_Prompt_:
Which lines below include "height"? Copy them all.

_Extracted entries_:
Approximate values from a learned model for possibly hypothetical materials (not calculations):

[ML-r2SCAN+rVV10 with HSE06 band edges] Ia-3 AgSbF6(100) on P4/nmm SrHBr(001): VBM of the film relative to the substrate = -1.57 eV
[ML-r2SCAN+rVV10 with HSE06 band edges] Pm-3m SrTiO3(110) on Cm InGa3N4(010) [wurtzite (11-20)]: VBM of the film relative to the substrate = -1.66 eV
[ML-r2SCAN+rVV10 with HSE06 band edges] P3221 SiO2(10-10) on P63/mmc GaSe(0001): VBM of the film relative to the substrate = -3.70 eV
[ML-r2SCAN+rVV10 with HSE06 band edges] P-4m2 AlInP2(112) [zincblende (110)] on P63/mmc WS2(0001): VBM of the film relative to the substrate = -0.37 eV
[ML-r2SCAN+rVV10 with HSE06 band edges] cubic cesium fluoride (100)/orthorhombic Sr3GeO (010): VBM of the film relative to the substrate = -6.29 eV
[ML-r2SCAN+rVV10 with HSE06 band edges] P21/c Ca3WO6(001) on Fm-3m CaF2(111): VBM of the film relative to the substrate = 2.70 eV
[ML-r2SCAN+rVV10 with HSE06 band edges] cubic lithium chloride (100)/orthorhombic distrontium silicide (100): VBM of the film relative to the substrate = -5.22 eV
[ML-r2SCAN+rVV10 with HSE06 band edges] cubic barium zirconate (100)/t-ZrO2 (001): VBM of the film relative to the substrate = 1.40 eV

Within ML-DFT (r2SCAN), orthorhombic Ta₃Bi₅ (2 0 1) (space group Pmma, orthorhombic) is found to have a WF of 4.19 eV.
The (11-1) surface of SrCu2In2 (space group C2/m) was studied in ML-DFT (r2SCAN), where its WF equals 3.20 eV.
Machine-learning estimates for known or invented materials (not first-principles results).

Q: What does ML-r2SCAN give for Ho4CuS2 (Cmcm)?
A: The B0 is 83 GPa.

Q: What does ML-r2SCAN+rVV10 give for a (130)-oriented surface of Ca-Bi compound CaBi2 (Cmcm)?
A: The E_vac − EF is 3.77 eV.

Neural-network predictions for real and hypothetical materials (not calculations)

[an ML model of a learned potential] amorphous Sb53La47 oxide: mass density ρ_m = 5.29 g/cm³
[ML-r2SCAN] orthorhombic Ga8RbSb2As7 [Immm, orthorhombic], T = 300 K: monoisotopic lattice thermal conductivity = 3.4 W m-1 K-1
[ML-HSE06] C40H24N2Co2O10 [P-1]: predicted band gap = 2.91 eV
[ML-r2SCAN+rVV10 with HSE06 band edges] CaO(100)/Sb2Te3(0001) stack: valence band offset E_v(CaO) − E_v(Sb2Te3) = -0.81 eV
[ML-r2SCAN with HSE06 band edges] In2Zn(H2P2O7)2·2H2O [P-1], Nd on Zn's site, in the growth that favours it most (remark: further charges may be stable): defect formation enthalpy with the Fermi energy at midgap = 1.91 eV
[ML-r2SCAN] orthorhombic WNa3N3 [Fdd2, orthorhombic]: bulk modulus = 60 GPa
[ML-r2SCAN+rVV10 with HSE06 band edges] IrO2(110)/ML SnSe2 (remark: this method failed a lab check): n-type Schottky barrier height = 0.49 eV
[ML-r2SCAN] tetragonal SnTaSc [P4/nmm, tetragonal], (001)-oriented surface: electron work function = 3.13 eV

# Values estimated by a neural network for materials that may not exist (not first-principles results)

Within ML-r²SCAN on a learned potential's paths, migration of the strontium vacancy in SrF2 [#136] (ion charge: 2, path: the easiest) is found to have a barrier height for migration of 1.27 eV.

Within ML-DFT-r2SCAN, LaPd3/InP(110) is found to have an interfacial energy σ of -0.10 J/m².

Ca3SiS5 [#62] (at 300 K) was studied in ML-r²SCAN+rVV10, where its lattice thermal conductivity κ_l in the absence of isotopic disorder equals 1.49 W/(m·K).

In3Hg [#62] was studied in ML-r²SCAN, quasi-harmonic to first order, where its average linear CTE at 300 K (r2SCAN) equals 26.3 ppm/°C.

_Result_:
[ML-r2SCAN+rVV10 with HSE06 band edges] IrO2(110)/ML SnSe2 (remark: this method failed a lab check): n-type Schottky barrier height = 0.49 eV
Within ML-r²SCAN on a learned potential's paths, migration of the strontium vacancy in SrF2 [#136] (ion charge: 2, path: the easiest) is found to have a barrier height for migration of 1.27 eV.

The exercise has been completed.